## What is being asked
All of the entries below are to be copied word for word.

[Start of Attachment]

{"compound": "Y5Pd2Bi", "space_group": "I4/mcm", "method": "r2SCAN+rVV10", "average volume per atom [Å3/atom]": 25.9}
{"compound": "Ba2CaUO6", "space_group": "Fm-3m", "method": "r²SCAN", "crystal density [g/cm3]": 6.54, "formation energy ΔE_cp relative to the most competing phases [meV per atom]": 27, "cohesive energy [eV/atom]": 6.23}
{"compound": "RbLi2AlF6", "space_group": "Immm", "method": "r²SCAN", "average volume per atom [Å3/atom]": 12.8}
{"compound": "La5Cr3Tc3O18", "space_group": "P3", "method": "r²SCAN", "calculated minimum direct energy gap [eV]": 1.63}
{"compound": "CuNiO(SO4)", "space_group": "C2/c", "method": "r²SCAN", "crystal density [g/cm3]": 4.49, "formation energy ΔE_cp relative to the most competing phases [meV per atom]": 71, "cohesive energy [eV/atom]": 4.39}
{"compound": "Sn2SiO4", "space_group": "C2/c", "method": "r2SCAN+U", "average volume per atom [Å3/atom]": 19.1}
{"compound": "corundum-type chromic oxide", "system": "element: Cr", "method": "PBEsol+U+V (U and V by linear response)", "maximum atomic moment m_max within PBEsol+U+V [μ_B]": 2.46}
{"compound": "CsCu2F6", "space_group": "I41/amd", "method": "r²SCAN", "average volume per atom [Å3/atom]": 14.8}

Calculated properties

r²SCAN gives the (112) surface of Ti5Re3OsPd in P4/mmm a vacuum work function of 3.94 eV.
r²SCAN predicts that a (012)-oriented surface of IrPt3Pb4 in P21/m has a vacuum work function of 4.15 eV.
r2SCAN+rVV10 gives a (103)-oriented surface of CaY2O2 in I4/mmm a vacuum work function of 2.99 eV.
r²SCAN predicts that a (0001)-oriented surface of Sm5ZrN6 in P63/mmc has a vacuum work function of 3.47 eV.
r²SCAN predicts that a (001)-oriented surface of MnPd2 in Pnma has a vacuum work function of 4.21 eV.
r2SCAN+rVV10 gives a (100)-oriented surface of V7Te10 in P-1 a vacuum work function of 5.03 eV.
r²SCAN gives a (0001)-oriented surface of Hf3Hg4C2 in P-3m1 a vacuum work function of 4.36 eV.
r²SCAN gives the (112) surface of ZrMnAl in Cmcm a vacuum work function of 3.60 eV.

[End of Attachment]

## Result of the exercise
{"compound": "Y5Pd2Bi", "space_group": "I4/mcm", "method": "r2SCAN+rVV10", "average volume per atom [Å3/atom]": 25.9}
{"compound": "Ba2CaUO6", "space_group": "Fm-3m", "method": "r²SCAN", "crystal density [g/cm3]": 6.54, "formation energy ΔE_cp relative to the most competing phases [meV per atom]": 27, "cohesive energy [eV/atom]": 6.23}
{"compound": "RbLi2AlF6", "space_group": "Immm", "method": "r²SCAN", "average volume per atom [Å3/atom]": 12.8}
{"compound": "La5Cr3Tc3O18", "space_group": "P3", "method": "r²SCAN", "calculated minimum direct energy gap [eV]": 1.63}
{"compound": "CuNiO(SO4)", "space_group": "C2/c", "method": "r²SCAN", "crystal density [g/cm3]": 4.49, "formation energy ΔE_cp relative to the most competing phases [meV per atom]": 71, "cohesive energy [eV/atom]": 4.39}
{"compound": "Sn2SiO4", "space_group": "C2/c", "method": "r2SCAN+U", "average volume per atom [Å3/atom]": 19.1}
{"compound": "corundum-type chromic oxide", "system": "element: Cr", "method": "PBEsol+U+V (U and V by linear response)", "maximum atomic moment m_max within PBEsol+U+V [μ_B]": 2.46}
{"compound": "CsCu2F6", "space_group": "I41/amd", "method": "r²SCAN", "average volume per atom [Å3/atom]": 14.8}

Calculated properties

r²SCAN gives the (112) surface of Ti5Re3OsPd in P4/mmm a vacuum work function of 3.94 eV.
r²SCAN predicts that a (012)-oriented surface of IrPt3Pb4 in P21/m has a vacuum work function of 4.15 eV.
r2SCAN+rVV10 gives a (103)-oriented surface of CaY2O2 in I4/mmm a vacuum work function of 2.99 eV.
r²SCAN predicts that a (0001)-oriented surface of Sm5ZrN6 in P63/mmc has a vacuum work function of 3.47 eV.
r²SCAN predicts that a (001)-oriented surface of MnPd2 in Pnma has a vacuum work function of 4.21 eV.
r2SCAN+rVV10 gives a (100)-oriented surface of V7Te10 in P-1 a vacuum work function of 5.03 eV.
r²SCAN gives a (0001)-oriented surface of Hf3Hg4C2 in P-3m1 a vacuum work function of 4.36 eV.
r²SCAN gives the (112) surface of ZrMnAl in Cmcm a vacuum work function of 3.60 eV.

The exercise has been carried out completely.